**Exercise details**
The data below holds a line containing "Estimated hybrid DFT (HSE06) puts" and a line containing "Approximate values: calculated"; please quote exactly those two lines and every line between them, and nothing else.

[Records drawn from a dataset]
====

Calculated results with some random noise added

GaN, pair made of cadmium replacing gallium and silicon replacing gallium by approximate hybrid DFT (HSE06) → binding energy E_b for (Cd_{Ga}–Si_{Ga})^{+1} from Cd_{Ga}^{0} + Si_{Ga}^{+1} (energy cost of separating the pair) 0.37 eV
ferroelectric orthorhombic HfO2, pair made of strontium replacing hafnium and tantalum replacing hafnium by approximate hybrid DFT (HSE06) → binding energy E_b for (Sr_{Hf}–Ta_{Hf})^{-1} from Sr_{Hf}^{-2} + Ta_{Hf}^{+1} (energy cost of separating the pair) 0.09 eV
beta-SiC, pair made of boron replacing carbon and nitrogen replacing carbon by approximate hybrid DFT (HSE06) → binding energy E_b for (B_{C}–N_{C})^{0} from B_{C}^{-1} + N_{C}^{+1} (energy cost of separating the pair) 0.41 eV
Si, pair made of substitutional carbon and a hydrogen interstitial defect by approximate hybrid DFT (HSE06) → binding energy E_b for (C_{Si}–H_{i})^{-1} from C_{Si}^{0} + H_{i}^{-1} (energy cost of separating the pair) 0.95 eV
α-Al2O3 (No. 167), pair made of carbon replacing oxygen and titanium replacing aluminum by approximate hybrid DFT (HSE06) → binding energy E_b for (C_{O}–Ti_{Al})^{+3} from C_{O}^{+2} + Ti_{Al}^{+1} (energy cost of separating the pair) -0.82 eV
alpha-quartz SiO2 (No. 154), pair made of fluorine replacing oxygen and fluorine replacing oxygen by approximate hybrid DFT (HSE06) → binding energy E_b for (F_{O}–F_{O})^{-2} from F_{O}^{-1} + F_{O}^{-1} (energy cost of separating the pair) -0.49 eV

Calculated results with some random noise added

Calculations on the La-on-Al substitution paired with one Zr atom in place of a host Al atom at nearest-neighbour distance in α-Al2O3 with approximate HSE06 yield a reaction energy gain for La_Al(0) + Zr_Al(-1) → La_Al–Zr_Al(-1) of 0.43 eV.
With approximate HSE06, we obtain for a vacant Si site immediately neighbouring one F atom in place of a host C atom in 4H-SiC in P63mc (remark: v_Si can rearrange into a lower defect) an energy gain upon F_C(0) + v_Si(-3) → F_C–v_Si(-3) of 4.47 eV.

Surrogate-model predictions

| crystal | space group | case | theory | remark | result |
|---|---|---|---|---|---|
| bulk hexagonal BN | - | interstitial C paired with Nb on the B sublattice at nearest-neighbour distance | estimated HSE06 | shallow levels aren't counted | ε(-1/-2) above the valence band maximum 5.04 eV |
| wurtzite AlN | - | complex of a Mo_Al substitution and substitutional Sc on the Al sublattice | surrogate HSE06 | - | pair binding energy (Mo_Al(0) + Sc_Al(0) → Mo_Al–Sc_Al(0)) 0.18 eV |
| monoclinic HfO2 | P21/c | Nb on Hf's site next to interstitial Na | surrogate HSE06 | - | binding energy (positive if they attract) (Nb_Hf(-1) + Na_i(+1) → Nb_Hf–Na_i(0)) 0.53 eV |
| rutile TiO2 | - | P on O's site next to a vacancy of O | estimated HSE06 | - | binding energy (positive if they attract) (between neutral defects) 1.64 eV |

These notes report only estimates from a machine-learned model of what the named methods would give, not calculations or measurements. Some random noise has been added.

If estimated hybrid DFT (HSE06) is used for Co(Ge)-Co(Si) in zincblende SiGe (F-43m, atomically ordered alloy), the resulting E_b (> 0 is attractive) for neutral pair from neutral constituents is about 0.56 eV.
Estimated hybrid DFT (HSE06) puts the complex binding energy (neutral defects, positive = bound) for the Al-Hf pair (Al_Ge–Hf_Ge) in Ge at -0.25 eV.
The separation energy per unit area (after relaxation, impurity kept on the side that minimizes the energy) for CuAl2-structured Ta₂Si(112) covered first with 4.6 nitrogen atoms per square nanometre and then with Au(111) (remark: not checked against measurements), according to estimated DFT (r2SCAN), is 1.6 J m-2.
Within estimated hybrid DFT (HSE06), the pair binding energy (energy of the isolated neutral defects minus that of the neutral pair) for the Sn_W substitutional defect paired with fluorine at a site normally held by Se at nearest-neighbour distance in monolayer WSe₂ comes to 1.82 eV.
Result for a pair made of interstitial Pd and S substituting for O (Pd_i–S_O) in Cu2O (Pn-3m), estimated hybrid DFT (HSE06) level, binding energy of the complex for neutral pair from neutral constituents (energy cost of separating the pair): about 0.78 eV.
According to estimated hybrid DFT (HSE06), the binding energy of the complex (positive means attraction) for neutral pair from neutral constituents for strontium at a substitutional site next to an interstitial hydrogen atom (Sr_Si–Hᵢ) in Si-I equals about 2.05 eV.

Approximate values: calculated results with some random noise added.

Density functional theory with approximate r2SCAN (VASP, relaxed) puts the electron barrier height shift for the gallium impurity occupying silicon site 4 in plane 4, surrounded by 4 Si, at an amorphous Ti0.33Si0.67 contact on silicon (sample 2) at about 0.74 eV.
The approximate HSE06 hybrid DFT (2+/0) thermodynamic transition level above the valence band edge for substitutional Ge on the Al site neighboring substitutional S on the N site in AlN is 4.28 eV.
The approximate r2SCAN with hybrid band edges number for the VBO (semiconductor − the insulator) of an amorphous Y0.7Ti0.3O1.65 gate dielectric on 4H-SiC (remark: a learned potential made the glass) is 2.44 eV.
The predicted (2+/+) thermodynamic transition level above the valence band edge for substitutional Mg on the Si site neighboring substitutional P on the Si site in α-quartz SiO2 (remark: the host may rearrange around Mg_Si–P_Si(+2); the host may rearrange around Mg_Si–P_Si(+1)), using approximate HSE06 hybrid DFT, is 0.5 eV.
For Ru migration by the vacancy mechanism in Al (Fm-3m, fcc, on Al's site, paired with a vacancy of Al), we find the approximate r2SCAN meta-GGA solute–vacancy pair binding energy (negative = repulsive) to be 0.0 eV.
The Φ_Bp that approximate r2SCAN with HSE06 band edges assigns to HfOs deposited on AlGaN2(0001) (remark: this method failed its lab check) is 2.80 eV.
Modelling P on Si's site next to P on Si's site in beta-Si3N4 (P63/m) with approximate HSE06 hybrid DFT, one finds that the association energy ((P_Si-P_Si)^0 formed from P_Si^- + P_Si^+, positive = bound) is about 1.7 eV.
With the approximate HSE06 hybrid DFT functional, the metastable (+/0) thermodynamic transition level below the conduction band edge for substitutional N on the O site neighboring substitutional Zr on the In site in bixbyite In2O3 works out to 0.87 eV.
In this work, the (2+/+) thermodynamic transition level below the conduction band edge for substitutional Cl on the C site neighboring substitutional Ti on the Si site in 4H-SiC at the approximate HSE06 hybrid DFT level is about 0.64 eV.
With approximate r2SCAN+rVV10 with HSE06 band edges, the Φ_Bp for monolayer WSSe (Se side down) on Ir(110) (remark: this method failed a lab check: a barrier's change between two contacts, against spectra) is about 0.44 eV.
The segregation energy per point defect for a Σ3(111) grain boundary in Cu with B in hole 1, according to approximate r2SCAN (Ansatz, relaxing), is 0.03 eV.
The approximate r2SCAN (Ansatz, unrelaxed) value of the E_seg (bulk → site) for carbon incorporated in the film on the silicon site surrounded by 4 titanium and 4 silicon atoms (site 2) in sample 3 of silicon contacted with amorphous Ti0.50Si0.50 is 0.11 eV.
For Co hopping between interstitial positions in tetragonal SnO (q=+1, unpaired electrons: 2), the approximate r2SCAN meta-GGA barrier to migration along the (0 0 1) plane is about 0.65 eV.

Surrogate-model predictions

According to surrogate r2SCAN+rVV10, orthorhombic Pt2Ge3(100) on top of cubic Ti3InN(100) has an interfacial work of separation of 3.4 J m⁻².

According to surrogate r2SCAN+rVV10, cubic nickel monoaluminide (110) on top of tetragonal Hf3Te2(001) has an interfacial work of separation of 0.5 J m⁻².

According to surrogate r2SCAN+rVV10, hexagonal nickel arsenide (10-10) on top of orthorhombic Te2SO7(010) (remark: this method failed a lab check: work of separation) has an interfacial work of separation of 0.1 J m⁻².

At the surrogate r2SCAN+rVV10 level, hexagonal tantalum diboride (10-11) on top of tetragonal dimolybdenum nitride (100) shows an interfacial work of separation of 3.1 J m⁻².

At the surrogate r2SCAN+rVV10 level, cubic Sc3InN(100) on top of orthorhombic Pd2B(010) shows an interfacial work of separation of 3 J m⁻².

According to surrogate r2SCAN+rVV10, monoclinic Pt5Se4(001) on top of orthorhombic Nb3B4(001) has an interfacial work of separation of 3 J m⁻².

At the surrogate r2SCAN+rVV10 level, Cmcm LaRh(001) on Pmmn Ag3Sn(100) shows an interfacial work of separation of 1.9 J m⁻².

According to surrogate r2SCAN+rVV10, tetragonal NbIr(100) on top of tetragonal ruthenium dioxide (100) has an interfacial work of separation of 4.7 J m⁻².

According to surrogate r2SCAN+rVV10, I-42d AgGaSe2(110) on I-42d MgGeAs2(110) has an interfacial work of separation of 1.2 J m⁻².

At the surrogate r2SCAN+rVV10 level, tetragonal titanium trialuminide (101) on top of tetragonal TaRu(101) shows an interfacial work of separation of 4.1 J m⁻².

According to surrogate r2SCAN+rVV10, P63/mmc Ti2AlC(0001) on P-31m Ta2N(10-10) has an interfacial work of separation of 4.2 J m⁻².

According to surrogate r2SCAN+rVV10, tetragonal BaNb4O6(001) on top of orthorhombic indium(I) bromide (010) (remark: this method failed a lab check: work of separation) has an interfacial work of separation of 0.6 J m⁻².

At the surrogate r2SCAN+rVV10 level, tetragonal pentatantalum trisilicide (110) on top of tetragonal CuPN2(110) (remark: this method failed a lab check: work of separation) shows an interfacial work of separation of 3.4 J m⁻².

According to surrogate r2SCAN+rVV10, cubic nickel(111) on top of orthorhombic BaAu2P4(001) (remark: this method failed a lab check: work of separation) has an interfacial work of separation of 3 J m⁻².

According to surrogate r2SCAN+rVV10, cubic cesium(110) on top of tetragonal calcium molybdate (001) (remark: this method failed a lab check: work of separation) has an interfacial work of separation of 0.6 J m⁻².

According to surrogate r2SCAN+rVV10, cubic YNiSb(110) on top of cubic strontium sulfide (100) has an interfacial work of separation of 0.9 J m⁻².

These calculated values have been blurred a little, so none is exact

approximate DFT-r2SCAN gives Hf-vacancy-assisted migration of Hf-site W in monoclinic HfO2 (hafnium oxide) (P21/c, no. 14) (monoclinic, doubly negative) (remark: The r2SCAN search in the smaller supercell gave a path whose top lies 0.2 eV above this path's highest saddle in that same cell) a migration barrier along [0 0 1] of 3.63 eV.
approximate DFT-r2SCAN predicts that Si-vacancy-assisted migration of Si-site S in cubic SiC (silicon carbide) (F-43m, no. 216) (3C, net charge 0, unpaired electrons: 2) has a 3D migration energy barrier E_m of 4.42 eV.
approximate DFT-HSE06 gives C migration by the vacancy mechanism in ZrSiO4 (I41/amd) (zircon-type, on O's site, paired with a vacancy of O, charge 0) (remark: In r2SCAN a form with the empty site further from the guest, or the host further rearranged, lies up to 0.8 eV below the lowest compact form) a migration barrier along [1 0 0] of 1.74 eV.
approximate DFT-r2SCAN gives Sn migration by the interstitial mechanism in InGaZnO4 (P2/m) (ordered crystalline, charge +2) (remark: r2SCAN's barrier changed by -0.48 eV from the smaller supercell to the larger, so it may not be converged in the cell's size; In r2SCAN a form with the displaced host atom further from the guest, or the host further rearranged, lies up to 0.3 eV below the lowest compact form) a migration barrier along [0 1 0] of 1.46 eV.
approximate DFT-r2SCAN gives interstitial Sb diffusion in monoclinic HfZrO4 (HZO) (Pc, no. 7) (ordered ferroelectric, net charge +5) (remark: The r2SCAN search in the smaller supercell gave a path whose top lies 0.3 eV above this path's highest saddle in that same cell; In r2SCAN the search met a form with two or more host atoms on other elements' sites, 2.4 eV under the path's top) a migration barrier within the (0 1 0) plane of 2.72 eV.
approximate DFT-r2SCAN gives Mo-vacancy-assisted migration of Mo-site Pd in cubic Mo (molybdenum) (Im-3m, no. 229) (bcc) a 3D migration energy barrier E_m of 1.64 eV.
approximate DFT-r2SCAN predicts that Ti-vacancy-assisted migration of Ti-site Sn in hexagonal Ti (titanium) (P63/mmc, no. 194) (hcp) has a migration barrier within the (0 0 1) plane of 0.87 eV.
approximate DFT-r2SCAN predicts that Fe migration by the interstitial mechanism in BN (F-43m) (zinc-blende, charge +2) (remark: At the highest saddle the closed shell isn't the lowest electronic state) has a 3D migration energy barrier E_m of 3.47 eV.
approximate DFT-HSE06 gives interstitial B diffusion in tetragonal SrTiO3 (strontium titanate) (I4/mcm, no. 140) (tetragonal, triply positive) a 3D migration energy barrier E_m of 1.72 eV.
approximate DFT-r2SCAN predicts that Ni migration by the interstitial mechanism in Y2O3 (Ia-3) (bixbyite, charge 0) has a 3D migration energy barrier E_m of 1.25 eV.
approximate DFT-r2SCAN gives interstitial B diffusion in hexagonal BeO (beryllium oxide) (P63mc, no. 186) (wurtzite, triply positive) (remark: r2SCAN's barrier changed by +0.32 eV from the smaller supercell to the larger, so it may not be converged in the cell's size) a 3D migration energy barrier E_m of 2.04 eV.
approximate DFT-HSE06 predicts that interstitial O diffusion in cubic BAs (boron arsenide) (F-43m, no. 216) (zinc-blende, net charge 0) has a 3D migration energy barrier E_m of 2.47 eV.
approximate DFT-r2SCAN predicts that K migration by the interstitial mechanism in WSe2 (P63/mmc) (bulk 2H, charge +1) (remark: r2SCAN's barrier changed by -0.31 eV from the smaller supercell to the larger, so it may not be converged in the cell's size) has a migration barrier within the (0 0 1) plane of 1.72 eV.
approximate DFT-HSE06 predicts that interstitial Zr diffusion in cubic CdTe (cadmium telluride) (F-43m, no. 216) (zinc-blende, net charge +4) has a 3D migration energy barrier E_m of 1.95 eV.
approximate DFT-r2SCAN gives Ni migration by the interstitial mechanism in GeO2 (P3121) (α-quartz, charge +1, unpaired electrons: 1) a migration barrier along [0 0 1] of 0.39 eV.
approximate DFT-r2SCAN gives Si-vacancy-assisted migration of Si-site Sn in cubic Si (silicon) (Fd-3m, no. 227) (diamond-cubic, net charge 0) (remark: In r2SCAN, at the lowest form, the triplet lies only +0.04 eV from the closed shell before it relaxes, and it has a path only in the smaller cell) a 3D migration energy barrier E_m of 1.98 eV.
approximate DFT-r2SCAN predicts that interstitial Cr diffusion in tetragonal TiO2 (titanium dioxide) (P42/mnm, no. 136) (rutile, triply positive, unpaired electrons: 3) (remark: By the program's test, r2SCAN's top is a crossing of two electronic states, and not a smooth saddle) has a migration barrier along [0 0 1] of 1.61 eV.
approximate DFT-r2SCAN gives interstitial C diffusion in orthorhombic Si2N2O (disilicon dinitride oxide) (Cmc21, no. 36) (orthorhombic, doubly negative) a migration barrier along [0 0 1] of 2.27 eV.
approximate DFT-r2SCAN predicts that Ti-vacancy-assisted migration of Ti-site In in cubic TiN (titanium nitride) (Fm-3m, no. 225) (rock-salt) has a 3D migration energy barrier E_m of 3.9 eV.
approximate DFT-HSE06 gives interstitial Pd diffusion in hexagonal WS2 (tungsten disulfide) (P63/mmc, no. 194) (bulk 2H, net charge 0) a migration barrier within the (0 0 1) plane of 0.42 eV.
approximate DFT-HSE06 gives As migration by the interstitial mechanism in LaAlO3 (R-3c) (rhombohedral, charge -1) (remark: r2SCAN's barrier changed by -0.35 eV from the smaller supercell to the larger, so it may not be converged in the cell's size) a 3D migration energy barrier E_m of 0.89 eV.
approximate DFT-r2SCAN gives Ca migration by the vacancy mechanism in AlAs (F-43m) (zinc-blende, on Al's site, paired with a vacancy of Al, charge -4) (remark: The guest and the vacancy have formal charges of one sign, so they may repel, and be kept together only by the definition; In r2SCAN a form with the empty site further from the guest, or the host further rearranged, lies up to 0.1 eV below the lowest compact form; The r2SCAN search in 216 sites also met a path whose top is at only about 1.5 eV) a 3D migration energy barrier E_m of 2.17 eV.
approximate DFT-HSE06 predicts that interstitial P diffusion in hexagonal Si3N4 (silicon nitride) (P63/m, no. 176) (β-phase, singly positive) has a migration barrier along [0 0 1] of 0.89 eV.
approximate DFT-r2SCAN predicts that Al-vacancy-assisted migration of Al-site Hf in rhombohedral Al2O3 (alumina) (R-3c, no. 167) (corundum, doubly negative) has a migration barrier within the (0 0 1) plane of 2.79 eV.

These calculated values have been blurred a little, so none is exact

silicon, nearest-neighbor pair of a B_Si substitution and gold on the silicon site by approximate HSE06 => binding energy (positive if they attract) (between neutral defects) 0.18 eV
Calculated results with some random noise added

HfO2 [Pca21], interstitial Si atom [0], polar orthorhombic; approximate HSE06; migration barrier (along [0 0 1]): 1 eV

Rough figures, taken from calculations and perturbed at random

ferroelectric orthorhombic HfO2, substitutional nitrogen impurity at the oxygen site complexed with a substitutional strontium impurity at the hafnium site (N_O–Sr_Hf) by approximate HSE06 hybrid DFT → pairing energy (energy released on pairing) for N_O⁺² + Sr_Hf⁻² -> (N_O-Sr_Hf)⁰ 1.58 eV
GaN, substitutional magnesium impurity at the gallium site complexed with the hydrogen interstitial (Mg_Ga–H_i) by approximate HSE06 hybrid DFT → pairing energy (energy released on pairing) for Mg_Ga⁻¹ + H_i⁺¹ -> (Mg_Ga-H_i)⁰ 1.28 eV
α-Al2O3, substitutional carbon impurity at the oxygen site complexed with a substitutional titanium impurity at the aluminum site (C_O–Ti_Al) by approximate HSE06 hybrid DFT → pairing energy (energy released on pairing) for C_O⁻² + Ti_Al⁰ -> (C_O-Ti_Al)⁻² 0.5 eV
α-quartz GeO2, substitutional aluminum impurity at the germanium site complexed with a substitutional fluorine impurity at the oxygen site (Al_Ge–F_O) by approximate HSE06 hybrid DFT → pairing energy (energy released on pairing) for Fermi level in the middle of the gap 1.59 eV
These notes report only estimates from a machine-learned model of what the named methods would give, not calculations or measurements. Some random noise has been added.

Evaluating the complex binding energy for neutral defects (positive = bound) for a N atom occupying a Si lattice site complexed with a Na atom occupying a Ge lattice site in zinc-blende Si0.5Ge0.5 (modeled as an ordered alloy) with ML-estimated HSE06 gives 2.9 eV.
The entry for a vacancy with two C and one P on neighbouring lattice sites in diamond-cubic germanium (remark: all defects neutral) records the ML-estimated HSE06 total vacancy-dopant binding energy as 1.7 eV.
Our ML-estimated HSE06 estimate of the pairing energy (neutral pair from neutral constituents, positive if bound) for the Na-Re pair (Na_Zn–Re_Zn) in wurtzite zinc oxide (#186) is about 3.4 eV.
The interfacial segregation energy for an extra Cu atom between lattice sites at the Er5Si3/Ge(111) interface (remark: an idealized interface), according to ML-estimated r2SCAN, is -2.1 eV.
The short answer is that the ML-estimated HSE06 defect-pair binding energy for one W atom adsorbed on the sheet directly beside a vacant Mo site in MoTe2 monolayer (remark: all defects neutral) is 3.7 eV.
As for Mn on Ge's site next to interstitial Na in zinc-blende SiGe (F-43m, an ordered alloy), the pairing energy (positive = bound) for neutral defects with ML-estimated HSE06 comes out at 1.37 eV.
For Pd(111) deposited over S impurities at 1.1e15 cm⁻² on BeAl2O4(100) (remark: this method failed a lab check: a work of adhesion's change between two substrates), ML-estimated r²SCAN+rVV10 gives the relaxed separation work as 0.8 J m-2.
When AgMg(110) bonded to Si-ended Ti3SiC2(0001) with an amount of B equivalent to 2/3 ML in between (remark: not checked against measurements) is treated with ML-estimated r2SCAN, the relaxed work of adhesion is about 1.5 J m-2.
For BaSO4(100) covered first with B at an areal density of 4.3 nm^-2 and then with Au(111) (remark: this method failed a lab check: a work of adhesion's change between two substrates), the relaxed work of separation (cost per unit area of detaching the film, with the impurity on the more favourable face) expected from ML-estimated r²SCAN+rVV10 is 0.6 J m-2.
Result for Sn(100)/VC(110) with H at 10.3 atoms per nm² between film and substrate (remark: not checked against measurements), ML-estimated r2SCAN level, relaxed interfacial work of separation: about 0.44 J m-2.
What does ML-estimated r2SCAN give for the relaxed adhesion energy (work per area to split the interface, minimized over which surface keeps the impurity) of the interface between Cu(001) and baddeleyite-structured HfO2(-111) containing Cl at a coverage of 0.86 ML (remark: not checked against measurements)? 0.13 J m-2.
The ML-estimated r2SCAN segregation energy per dopant atom for a single C atom replacing Si at the junction of RuO2 and Si(110) (remark: an idealized interface) is about -0.3 eV.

====

**Response**
Estimated hybrid DFT (HSE06) puts the complex binding energy (neutral defects, positive = bound) for the Al-Hf pair (Al_Ge–Hf_Ge) in Ge at -0.25 eV.
The separation energy per unit area (after relaxation, impurity kept on the side that minimizes the energy) for CuAl2-structured Ta₂Si(112) covered first with 4.6 nitrogen atoms per square nanometre and then with Au(111) (remark: not checked against measurements), according to estimated DFT (r2SCAN), is 1.6 J m-2.
Within estimated hybrid DFT (HSE06), the pair binding energy (energy of the isolated neutral defects minus that of the neutral pair) for the Sn_W substitutional defect paired with fluorine at a site normally held by Se at nearest-neighbour distance in monolayer WSe₂ comes to 1.82 eV.
Result for a pair made of interstitial Pd and S substituting for O (Pd_i–S_O) in Cu2O (Pn-3m), estimated hybrid DFT (HSE06) level, binding energy of the complex for neutral pair from neutral constituents (energy cost of separating the pair): about 0.78 eV.
According to estimated hybrid DFT (HSE06), the binding energy of the complex (positive means attraction) for neutral pair from neutral constituents for strontium at a substitutional site next to an interstitial hydrogen atom (Sr_Si–Hᵢ) in Si-I equals about 2.05 eV.

Approximate values: calculated results with some random noise added.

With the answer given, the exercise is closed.